**What you will do:** Once the line with "E-modulus: 18.8 GPa" is found in the entries below, print it and each following line exactly, stopping after the line with "a-Sn–Nb–Zn–O (15.6 at.%"; print nothing else.

**Task inputs:**
-=-=-
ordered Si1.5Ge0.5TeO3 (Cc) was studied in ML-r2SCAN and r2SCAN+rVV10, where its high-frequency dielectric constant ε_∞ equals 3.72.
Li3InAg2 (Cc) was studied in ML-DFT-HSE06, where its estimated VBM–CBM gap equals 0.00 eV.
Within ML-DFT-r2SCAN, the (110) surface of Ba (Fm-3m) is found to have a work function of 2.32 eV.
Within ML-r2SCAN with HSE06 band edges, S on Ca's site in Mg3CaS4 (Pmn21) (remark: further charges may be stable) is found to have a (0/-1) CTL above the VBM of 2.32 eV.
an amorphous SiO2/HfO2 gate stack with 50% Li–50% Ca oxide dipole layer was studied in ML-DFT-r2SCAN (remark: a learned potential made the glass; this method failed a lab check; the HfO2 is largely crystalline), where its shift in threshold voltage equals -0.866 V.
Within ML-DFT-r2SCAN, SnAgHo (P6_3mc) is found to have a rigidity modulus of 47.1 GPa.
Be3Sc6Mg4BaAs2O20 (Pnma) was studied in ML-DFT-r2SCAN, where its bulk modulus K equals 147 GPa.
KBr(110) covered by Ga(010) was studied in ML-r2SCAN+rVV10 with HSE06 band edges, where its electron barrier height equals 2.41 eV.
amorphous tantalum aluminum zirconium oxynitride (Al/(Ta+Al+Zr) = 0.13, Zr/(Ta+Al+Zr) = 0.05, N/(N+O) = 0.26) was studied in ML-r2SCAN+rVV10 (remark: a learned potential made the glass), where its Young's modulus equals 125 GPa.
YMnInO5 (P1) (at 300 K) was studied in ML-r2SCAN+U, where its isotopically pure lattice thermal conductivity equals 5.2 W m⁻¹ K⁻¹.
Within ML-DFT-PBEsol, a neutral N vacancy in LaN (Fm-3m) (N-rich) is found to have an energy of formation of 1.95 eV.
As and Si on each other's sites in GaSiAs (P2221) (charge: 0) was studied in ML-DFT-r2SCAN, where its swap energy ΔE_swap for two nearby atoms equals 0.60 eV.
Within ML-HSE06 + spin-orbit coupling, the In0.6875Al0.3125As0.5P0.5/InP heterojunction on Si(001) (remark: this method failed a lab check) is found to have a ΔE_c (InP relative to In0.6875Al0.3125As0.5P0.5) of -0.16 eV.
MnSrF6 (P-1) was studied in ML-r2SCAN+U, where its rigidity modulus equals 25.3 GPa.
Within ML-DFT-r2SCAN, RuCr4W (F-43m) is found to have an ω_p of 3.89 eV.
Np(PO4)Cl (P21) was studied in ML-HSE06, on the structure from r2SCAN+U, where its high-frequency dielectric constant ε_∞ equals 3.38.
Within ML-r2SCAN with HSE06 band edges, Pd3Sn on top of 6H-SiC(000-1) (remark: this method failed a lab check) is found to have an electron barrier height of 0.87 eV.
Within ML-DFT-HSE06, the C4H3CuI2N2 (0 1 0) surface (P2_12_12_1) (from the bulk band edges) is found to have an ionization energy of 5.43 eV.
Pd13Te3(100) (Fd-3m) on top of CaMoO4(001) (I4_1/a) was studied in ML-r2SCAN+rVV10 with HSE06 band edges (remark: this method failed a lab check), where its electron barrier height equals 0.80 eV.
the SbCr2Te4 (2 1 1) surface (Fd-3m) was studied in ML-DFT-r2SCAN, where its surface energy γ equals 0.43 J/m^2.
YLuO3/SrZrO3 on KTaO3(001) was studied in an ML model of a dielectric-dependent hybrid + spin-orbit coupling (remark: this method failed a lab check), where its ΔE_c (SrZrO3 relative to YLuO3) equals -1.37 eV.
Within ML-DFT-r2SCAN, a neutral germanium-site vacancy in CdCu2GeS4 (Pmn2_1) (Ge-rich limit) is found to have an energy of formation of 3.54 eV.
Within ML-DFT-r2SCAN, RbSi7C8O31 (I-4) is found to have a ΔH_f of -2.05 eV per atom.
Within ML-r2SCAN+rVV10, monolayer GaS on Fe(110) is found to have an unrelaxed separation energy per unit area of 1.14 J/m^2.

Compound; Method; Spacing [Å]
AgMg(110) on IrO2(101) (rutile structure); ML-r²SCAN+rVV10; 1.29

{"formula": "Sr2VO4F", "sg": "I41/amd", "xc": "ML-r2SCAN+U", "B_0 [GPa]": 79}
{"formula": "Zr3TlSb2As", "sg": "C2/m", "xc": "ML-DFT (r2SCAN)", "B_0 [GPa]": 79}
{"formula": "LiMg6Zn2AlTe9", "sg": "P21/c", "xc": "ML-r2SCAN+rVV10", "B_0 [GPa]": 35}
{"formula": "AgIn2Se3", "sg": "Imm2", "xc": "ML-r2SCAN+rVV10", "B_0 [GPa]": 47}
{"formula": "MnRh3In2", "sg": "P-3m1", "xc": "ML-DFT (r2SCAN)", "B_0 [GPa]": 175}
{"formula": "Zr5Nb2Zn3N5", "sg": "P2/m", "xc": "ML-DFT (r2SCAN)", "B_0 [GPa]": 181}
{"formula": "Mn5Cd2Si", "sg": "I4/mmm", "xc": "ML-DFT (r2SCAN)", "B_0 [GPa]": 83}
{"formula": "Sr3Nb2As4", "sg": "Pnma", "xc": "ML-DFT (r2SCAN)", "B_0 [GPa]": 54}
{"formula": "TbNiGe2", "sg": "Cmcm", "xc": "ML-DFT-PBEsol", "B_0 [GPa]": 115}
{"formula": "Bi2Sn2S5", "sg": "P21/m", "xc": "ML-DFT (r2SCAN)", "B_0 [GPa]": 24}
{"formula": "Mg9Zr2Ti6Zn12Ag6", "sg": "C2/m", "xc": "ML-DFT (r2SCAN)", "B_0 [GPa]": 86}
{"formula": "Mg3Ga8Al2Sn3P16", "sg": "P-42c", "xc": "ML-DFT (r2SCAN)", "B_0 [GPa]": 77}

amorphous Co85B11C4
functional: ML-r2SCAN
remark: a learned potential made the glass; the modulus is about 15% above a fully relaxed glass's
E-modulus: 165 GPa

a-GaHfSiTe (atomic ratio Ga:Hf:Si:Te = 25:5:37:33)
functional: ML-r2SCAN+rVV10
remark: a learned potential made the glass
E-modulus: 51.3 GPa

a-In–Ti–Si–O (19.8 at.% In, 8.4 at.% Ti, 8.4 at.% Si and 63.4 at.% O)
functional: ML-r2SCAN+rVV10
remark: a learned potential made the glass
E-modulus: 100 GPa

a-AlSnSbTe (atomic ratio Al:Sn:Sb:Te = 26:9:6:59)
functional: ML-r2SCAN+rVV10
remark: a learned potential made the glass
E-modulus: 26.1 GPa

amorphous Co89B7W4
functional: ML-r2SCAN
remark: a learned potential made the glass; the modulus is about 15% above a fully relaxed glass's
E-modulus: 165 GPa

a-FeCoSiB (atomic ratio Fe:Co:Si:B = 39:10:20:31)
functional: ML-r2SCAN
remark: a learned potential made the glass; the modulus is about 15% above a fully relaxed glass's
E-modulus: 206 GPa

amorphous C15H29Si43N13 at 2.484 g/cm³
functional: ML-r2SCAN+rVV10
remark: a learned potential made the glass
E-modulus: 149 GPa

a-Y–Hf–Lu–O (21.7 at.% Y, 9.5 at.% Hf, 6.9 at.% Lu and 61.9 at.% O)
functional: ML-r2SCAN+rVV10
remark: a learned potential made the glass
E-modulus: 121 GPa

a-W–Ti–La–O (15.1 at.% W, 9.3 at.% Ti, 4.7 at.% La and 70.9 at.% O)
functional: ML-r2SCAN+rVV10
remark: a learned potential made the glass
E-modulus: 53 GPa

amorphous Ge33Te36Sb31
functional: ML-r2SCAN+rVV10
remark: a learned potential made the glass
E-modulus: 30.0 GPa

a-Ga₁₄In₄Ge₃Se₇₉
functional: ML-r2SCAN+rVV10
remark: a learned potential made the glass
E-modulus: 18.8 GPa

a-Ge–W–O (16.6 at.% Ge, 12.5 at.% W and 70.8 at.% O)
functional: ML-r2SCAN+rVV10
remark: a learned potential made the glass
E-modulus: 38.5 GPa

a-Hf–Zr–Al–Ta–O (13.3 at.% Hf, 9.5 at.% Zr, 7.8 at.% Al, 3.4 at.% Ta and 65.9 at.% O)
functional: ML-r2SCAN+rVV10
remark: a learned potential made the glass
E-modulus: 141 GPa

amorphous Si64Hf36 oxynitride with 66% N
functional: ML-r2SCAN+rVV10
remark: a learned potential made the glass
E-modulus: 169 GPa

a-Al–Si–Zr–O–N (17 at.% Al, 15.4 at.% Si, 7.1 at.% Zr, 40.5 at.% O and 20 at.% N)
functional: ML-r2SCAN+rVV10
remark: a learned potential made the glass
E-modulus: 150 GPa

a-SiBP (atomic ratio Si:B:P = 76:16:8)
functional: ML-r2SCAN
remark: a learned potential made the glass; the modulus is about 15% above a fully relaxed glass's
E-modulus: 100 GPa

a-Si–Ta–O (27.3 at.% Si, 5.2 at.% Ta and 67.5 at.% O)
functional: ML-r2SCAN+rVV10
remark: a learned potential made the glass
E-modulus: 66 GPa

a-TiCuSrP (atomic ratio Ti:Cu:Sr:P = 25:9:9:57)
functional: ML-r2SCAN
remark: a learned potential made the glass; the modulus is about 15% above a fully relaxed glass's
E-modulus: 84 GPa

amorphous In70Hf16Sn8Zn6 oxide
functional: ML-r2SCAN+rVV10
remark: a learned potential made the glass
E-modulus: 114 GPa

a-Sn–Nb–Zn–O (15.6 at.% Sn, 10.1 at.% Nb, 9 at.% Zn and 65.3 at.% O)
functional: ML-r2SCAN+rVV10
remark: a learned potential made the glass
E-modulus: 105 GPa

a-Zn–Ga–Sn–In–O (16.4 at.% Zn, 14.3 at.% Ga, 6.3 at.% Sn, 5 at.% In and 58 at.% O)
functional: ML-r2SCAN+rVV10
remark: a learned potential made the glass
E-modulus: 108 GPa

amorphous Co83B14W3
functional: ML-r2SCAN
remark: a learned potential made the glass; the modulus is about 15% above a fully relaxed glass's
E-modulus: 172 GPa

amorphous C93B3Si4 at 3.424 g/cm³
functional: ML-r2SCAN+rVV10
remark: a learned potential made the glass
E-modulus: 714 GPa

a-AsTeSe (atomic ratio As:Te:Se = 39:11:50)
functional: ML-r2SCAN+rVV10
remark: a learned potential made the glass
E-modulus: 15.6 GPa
-=-=-
**Expected answer:**
E-modulus: 18.8 GPa

a-Ge–W–O (16.6 at.% Ge, 12.5 at.% W and 70.8 at.% O)
functional: ML-r2SCAN+rVV10
remark: a learned potential made the glass
E-modulus: 38.5 GPa

a-Hf–Zr–Al–Ta–O (13.3 at.% Hf, 9.5 at.% Zr, 7.8 at.% Al, 3.4 at.% Ta and 65.9 at.% O)
functional: ML-r2SCAN+rVV10
remark: a learned potential made the glass
E-modulus: 141 GPa

amorphous Si64Hf36 oxynitride with 66% N
functional: ML-r2SCAN+rVV10
remark: a learned potential made the glass
E-modulus: 169 GPa

a-Al–Si–Zr–O–N (17 at.% Al, 15.4 at.% Si, 7.1 at.% Zr, 40.5 at.% O and 20 at.% N)
functional: ML-r2SCAN+rVV10
remark: a learned potential made the glass
E-modulus: 150 GPa

a-SiBP (atomic ratio Si:B:P = 76:16:8)
functional: ML-r2SCAN
remark: a learned potential made the glass; the modulus is about 15% above a fully relaxed glass's
E-modulus: 100 GPa

a-Si–Ta–O (27.3 at.% Si, 5.2 at.% Ta and 67.5 at.% O)
functional: ML-r2SCAN+rVV10
remark: a learned potential made the glass
E-modulus: 66 GPa

a-TiCuSrP (atomic ratio Ti:Cu:Sr:P = 25:9:9:57)
functional: ML-r2SCAN
remark: a learned potential made the glass; the modulus is about 15% above a fully relaxed glass's
E-modulus: 84 GPa

amorphous In70Hf16Sn8Zn6 oxide
functional: ML-r2SCAN+rVV10
remark: a learned potential made the glass
E-modulus: 114 GPa

a-Sn–Nb–Zn–O (15.6 at.% Sn, 10.1 at.% Nb, 9 at.% Zn and 65.3 at.% O)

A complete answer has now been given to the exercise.